Action item:
Only the lines of the data below from the one with "[RPBE//rev-vdW-DF2] IrAl deposition" through the one with "[r2SCAN+rVV10//rev-vdW-DF2] reaction 5" are wanted. Repeat them exactly.

(Material provided begins)

DFT results

[r2SCAN+rVV10//rev-vdW-DF2] heterogeneous reaction MoI₄(gas) + 3 SiH₃N(CH₃)₂(gas) → MoSi₂(solid) + SiI₄(gas) + 3 CH₃NCH₂(gas) + 6 H₂(gas) (remark: this method missed its lab check, putting depositions too far uphill): reaction energy (electronic) = 1.66 eV, Gibbs reaction energy at 200 °C, all gases at 1 bar each = -2.25 eV, Gibbs reaction energy at 300 °C, all gases at 1 bar each = -2.92 eV, Gibbs reaction energy at 400 °C, all gases at 1 bar each = -3.60 eV
[optB88-vdW//rev-vdW-DF2] reaction MoH2Cp2(g) + 10 NH3(g) → Mo(s) + 10 HCN(g) + 16 H2(g) (remark: this method missed its lab check, putting depositions too far uphill): reaction energy (electronic) = 19.19 eV, Gibbs reaction energy at 200 °C, all gases at 1 bar each = 5.97 eV, Gibbs reaction energy at 300 °C, all gases at 1 bar each = 3.95 eV, Gibbs reaction energy at 400 °C, all gases at 1 bar each = 1.89 eV
[RPBE//rev-vdW-DF2] reaction Ti(N(CH3)2)4(g) + 2 SiH2I2(g) → TiSi2(s) + 4 CH3NCH2(g) + 2 H2(g) + 4 HI(g) (remark: this method missed its lab check, putting depositions too far uphill): reaction energy (electronic) = 6.43 eV, Gibbs reaction energy at 200 °C, all gases at 1 bar each = 1.15 eV, Gibbs reaction energy at 300 °C, all gases at 1 bar each = 0.22 eV, Gibbs reaction energy at 400 °C, all gases at 1 bar each = -0.71 eV
[RPBE//rev-vdW-DF2] IrAl deposition via IrH(PF₃)₄(g) + AlH(CH₃)₂(g) → IrAl(s) + 4 PF₃(g) + 2 CH₄(g) (remark: this method missed its lab check, putting depositions too far uphill): reaction energy (electronic) = -1.93 eV, Gibbs reaction energy at 200 °C, all gases at 1 bar each = -4.58 eV, Gibbs reaction energy at 300 °C, all gases at 1 bar each = -5.12 eV, Gibbs reaction energy at 400 °C, all gases at 1 bar each = -5.63 eV
[r2SCAN+rVV10//rev-vdW-DF2] reaction 5 [AlH(CH3)2]2(g) + TiI4(g) → TiAl2(s) + 4 Al(CH3)3(g) + 4 Al(CH3)2I(g) + 5 H2(g) (remark: this method missed its lab check, putting depositions too far uphill): reaction energy (electronic) = 2.52 eV, Gibbs reaction energy at 200 °C, all gases at 1 bar each = -2.68 eV, Gibbs reaction energy at 300 °C, all gases at 1 bar each = -3.68 eV, Gibbs reaction energy at 400 °C, all gases at 1 bar each = -4.68 eV
[optB88-vdW//rev-vdW-DF2] the reaction Ru(acac)2(CO)2(g) + 3/2 CH3OH(g) → Ru(s) + Hacac(g) + 3 CH3CHO(g) + 5/2 CO(g), Hacac: acetylacetone (enol), acac: acetylacetonate (remark: this method missed its lab check, putting depositions too far uphill): reaction energy (electronic) = 3.76 eV, Gibbs reaction energy at 200 °C, all gases at 1 bar each = 0.18 eV, Gibbs reaction energy at 300 °C, all gases at 1 bar each = -0.48 eV, Gibbs reaction energy at 400 °C, all gases at 1 bar each = -1.13 eV
[r2SCAN+rVV10//rev-vdW-DF2] the reaction Ru(EtCp)2(g) + Al(CH3)3(g) → RuAl(s) + 2.12 cyclo[C(CHCH3)CHCHCHCH](g) + 7/10 H2(g) + 2.16 CH4(g) (remark: this method missed its lab check, putting depositions too far uphill): reaction energy (electronic) = 0.38 eV, Gibbs reaction energy at 200 °C, all gases at 1 bar each = -1.72 eV, Gibbs reaction energy at 300 °C, all gases at 1 bar each = -2.11 eV, Gibbs reaction energy at 400 °C, all gases at 1 bar each = -2.49 eV
[rev-vdW-DF2] reaction 11/6 TiSi2(s) + Ti(N(CH3)2)2Cl2(g) → 11/3 SiC(s) + 1/3 TiC(s) + 2 TiN(s) + 1/2 TiCl4(g) + 6 H2(g) (remark: this method missed its lab check, putting depositions too far uphill): reaction energy (electronic) = -4.00 eV, Gibbs reaction energy at 200 °C, all gases at 1 bar each = -7.86 eV, Gibbs reaction energy at 300 °C, all gases at 1 bar each = -8.39 eV, Gibbs reaction energy at 400 °C, all gases at 1 bar each = -8.93 eV
[r2SCAN+rVV10//rev-vdW-DF2] the reaction 1/2 TiSi2(s) + SiH2Cl2(g) → 2 Si(s) + 1/2 TiCl4(g) + H2(g) (remark: this method missed its lab check, putting depositions too far uphill): reaction energy (electronic) = -0.20 eV, Gibbs reaction energy at 200 °C, all gases at 1 bar each = -0.42 eV, Gibbs reaction energy at 300 °C, all gases at 1 bar each = -0.46 eV, Gibbs reaction energy at 400 °C, all gases at 1 bar each = -0.50 eV
[optB88-vdW//rev-vdW-DF2] reaction CoH(PF3)4(g) + 1/2 Si2Cl6(g) + H2(g) → CoSi(s) + 4 PF3(g) + 3 HCl(g) (remark: this method missed its lab check, putting depositions too far uphill): reaction energy (electronic) = 3.35 eV, Gibbs reaction energy at 200 °C, all gases at 1 bar each = -0.28 eV, Gibbs reaction energy at 300 °C, all gases at 1 bar each = -0.97 eV, Gibbs reaction energy at 400 °C, all gases at 1 bar each = -1.65 eV
[optB88-vdW//rev-vdW-DF2] reaction 1/2 [RhCl3]2(g) + 1/2 B2H6(g) → Rh(s) + BCl3(g) + 3/2 H2(g) (remark: this method missed its lab check, putting depositions too far uphill): reaction energy (electronic) = -2.96 eV, Gibbs reaction energy at 200 °C, all gases at 1 bar each = -3.88 eV, Gibbs reaction energy at 300 °C, all gases at 1 bar each = -4.04 eV, Gibbs reaction energy at 400 °C, all gases at 1 bar each = -4.19 eV
[r2SCAN+rVV10//rev-vdW-DF2] reaction 9/2 Mo3Si(s) + Mo(PF3)6(g) → 17/4 Mo3P(s) + 7/4 MoP(s) + 9/2 SiF4(g) (remark: this method missed its lab check, putting depositions too far uphill): reaction energy (electronic) = -14.80 eV, Gibbs reaction energy at 200 °C, all gases at 1 bar each = -17.44 eV, Gibbs reaction energy at 300 °C, all gases at 1 bar each = -17.94 eV, Gibbs reaction energy at 400 °C, all gases at 1 bar each = -18.43 eV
| Formula | Case | Theory | Remark | Result |
|---|---|---|---|---|
| non-crystalline Ti0.92La0.08O1.96 | - | r2SCAN+rVV10 | a learned potential made the glass | Cahill minimum lattice thermal conductivity at 300 K 1.2 W/(m K); high-temperature minimum thermal conductivity (Cahill model) 1.4 W/(m K); P-wave velocity V_P 6.24 km/s; v_T 3.25 km/s |
| non-crystalline SiSrOxNy (Si:Sr = 78:22, O:N = 82:18) | - | r2SCAN | a learned potential made the glass | ΔE_f -2.639 eV per atom |
| amorphous Si69Ta21Al10 oxynitride with 20% N | - | a learned potential | - | dens. 3.580 g cm⁻³; atomic number density ρ_0 69.327 atoms/nm³; average cation CN 4.200 |
| non-crystalline Si0.85Ti0.15O2 | - | r2SCAN+rVV10 | a learned potential made the glass | mass density ρ_m 2.34 g cm⁻³ |
| non-crystalline Si–H (88 at.% Si and 12 at.% H, density 2.167 g/cm³) | - | r2SCAN+rVV10 | a learned potential made the glass | Young's modulus 99.601 GPa; average bond length 2.359 Å; energy of formation 0.249 eV per atom; p -0.124 GPa |
| amorphous Ge12As7S81 | - | r2SCAN+rVV10 | a learned potential made the glass | harmonic specific heat at 500 K 0.594 J/(g K); harmonic specific heat at 600 K 0.603 J/(g K) |
| a-B12Fe69Ta19 | - | r2SCAN | a learned potential made the glass | dens. 10.063 g cm⁻³; mean coordination number ⟨r⟩ 12.305; average bond length 2.594 Å; energy of formation 0.057 eV per atom |
| amorphous As14Se59Te27 | - | r2SCAN+rVV10 | a learned potential made the glass | harmonic specific heat at 100 K 0.207 J/(g K); harmonic specific heat at 150 K 0.237 J/(g K); harmonic specific heat at 200 K 0.251 J/(g K); harmonic specific heat at 250 K 0.258 J/(g K); harmonic specific heat at 300 K 0.262 J/(g K); harmonic specific heat at 400 K 0.266 J/(g K) |
| non-crystalline Nb0.92Bi0.08O2.42 | - | r2SCAN+rVV10 | a learned potential made the glass | mean coordination of the cations 5.556; average bond length 1.981 Å; energy of formation -2.752 eV per atom |
| non-crystalline Si0.55Al0.36Zr0.09O1.82 | - | r2SCAN+rVV10 | a learned potential made the glass | Cahill minimum lattice thermal conductivity at 300 K 1.1 W/(m K); high-temperature minimum thermal conductivity (Cahill model) 1.3 W/(m K); P-wave velocity V_P 6.07 km/s; v_T 3.44 km/s |
| non-crystalline O0.6Al0.4 | Cd substitutional on Al, site-averaged, E_F at VBM, referenced to hcp Cd and fcc Al | r2SCAN | the same calculation in HSE06 failed its lab check; a learned potential made the glass | E_form for charge state 0 7.24 eV; E_form for charge state -1 7.72 eV |
| non-crystalline Hf0.55Al0.33Si0.12O1.835 | - | r2SCAN | a learned potential made the glass | static dielectric constant 13.349 |
| amorphous Sn52Ge28W20 oxide | - | r2SCAN+rVV10 | a learned potential made the glass | Cahill minimum lattice thermal conductivity at 300 K 0.80 W/(m K); high-temperature minimum thermal conductivity (Cahill model) 0.86 W/(m K); P-wave velocity V_P 4.21 km/s; v_T 2.34 km/s |
| non-crystalline HfSiOxNy (Hf:Si = 80:20, O:N = 52:48) | - | r2SCAN+rVV10 | a learned potential made the glass | Cahill minimum lattice thermal conductivity at 300 K 0.94 W/(m K); high-temperature minimum thermal conductivity (Cahill model) 1.0 W/(m K); P-wave velocity V_P 4.96 km/s; v_T 2.59 km/s |
| non-crystalline AlSiHfOxNy (Al:Si:Hf = 49:32:19, O:N = 80:20) | - | r2SCAN+rVV10 | a learned potential made the glass | harmonic specific heat at 100 K 0.169 J/(g K); harmonic specific heat at 150 K 0.277 J/(g K); harmonic specific heat at 200 K 0.372 J/(g K); harmonic specific heat at 250 K 0.450 J/(g K); harmonic specific heat at 300 K 0.512 J/(g K); harmonic specific heat at 400 K 0.601 J/(g K) |
| non-crystalline Ge6Se35Si10Te49 | - | r2SCAN+rVV10 | a learned potential made the glass; the alloy has partly unmixed | mass density ρ_m 4.78 g cm⁻³ |
| non-crystalline Al0.7Si0.22Ti0.08O1.65 | - | r2SCAN+rVV10 | a learned potential made the glass; this method failed its lab check; its conductivities tend to be low | thermal conductivity at 100 K from Allen-Feldman theory 0.519 W/(m K); thermal conductivity at 150 K from Allen-Feldman theory 0.799 W/(m K); thermal conductivity at 200 K from Allen-Feldman theory 1.01 W/(m K); thermal conductivity at 250 K from Allen-Feldman theory 1.17 W/(m K); thermal conductivity at 400 K from Allen-Feldman theory 1.43 W/(m K); thermal conductivity at 500 K from Allen-Feldman theory 1.52 W/(m K) |
| non-crystalline As5Ge8S16Se71 | - | r2SCAN with HSE06's shift | a learned potential made the glass | n(1550 nm) 2.512 |
| non-crystalline HfAlZrOxNy (Hf:Al:Zr = 68:20:12, O:N = 72:28) | - | r2SCAN+rVV10 | a learned potential made the glass | mass density ρ_m 8.30 g cm⁻³ |
| non-crystalline SiBAlOxNy (Si:B:Al = 56:29:15, O:N = 70:30) | - | r2SCAN+rVV10 | a learned potential made the glass; the cells have voids | P-wave velocity V_P 6.91 km/s; v_T 4.00 km/s |
| non-crystalline O0.6667Te0.3333 | Ni substitutional on Te, arithmetic mean over sites | HSE06 | this method failed its lab check; a learned potential made the glass; the carrier often lies away from the defect | trap level E_t − E_v (0/-2) 1.54 eV; trap depth E_c − E_t (0/-2) 2.38 eV |
| non-crystalline Y0.55Hf0.2Zr0.2Si0.05O1.725 | - | r2SCAN+rVV10 | a learned potential made the glass | average Hf Born effective charge Z* 4.78 e; average O Born effective charge Z* -2.43 e; average Si Born effective charge Z* 3.29 e; average Y Born effective charge Z* 3.82 e; average Zr Born effective charge Z* 4.92 e |
| non-crystalline Ta0.58Ga0.42O2.08 | - | r2SCAN+rVV10 | a learned potential made the glass | mass density ρ_m 6.71 g cm⁻³ |
| non-crystalline Si0.41Y0.37Sc0.15Al0.07O1.705 | - | r2SCAN | a learned potential made the glass | ΔE_f -3.381 eV per atom |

(Material provided ends)

Response to the task:
[RPBE//rev-vdW-DF2] IrAl deposition via IrH(PF₃)₄(g) + AlH(CH₃)₂(g) → IrAl(s) + 4 PF₃(g) + 2 CH₄(g) (remark: this method missed its lab check, putting depositions too far uphill): reaction energy (electronic) = -1.93 eV, Gibbs reaction energy at 200 °C, all gases at 1 bar each = -4.58 eV, Gibbs reaction energy at 300 °C, all gases at 1 bar each = -5.12 eV, Gibbs reaction energy at 400 °C, all gases at 1 bar each = -5.63 eV
[r2SCAN+rVV10//rev-vdW-DF2] reaction 5 [AlH(CH3)2]2(g) + TiI4(g) → TiAl2(s) + 4 Al(CH3)3(g) + 4 Al(CH3)2I(g) + 5 H2(g) (remark: this method missed its lab check, putting depositions too far uphill): reaction energy (electronic) = 2.52 eV, Gibbs reaction energy at 200 °C, all gases at 1 bar each = -2.68 eV, Gibbs reaction energy at 300 °C, all gases at 1 bar each = -3.68 eV, Gibbs reaction energy at 400 °C, all gases at 1 bar each = -4.68 eV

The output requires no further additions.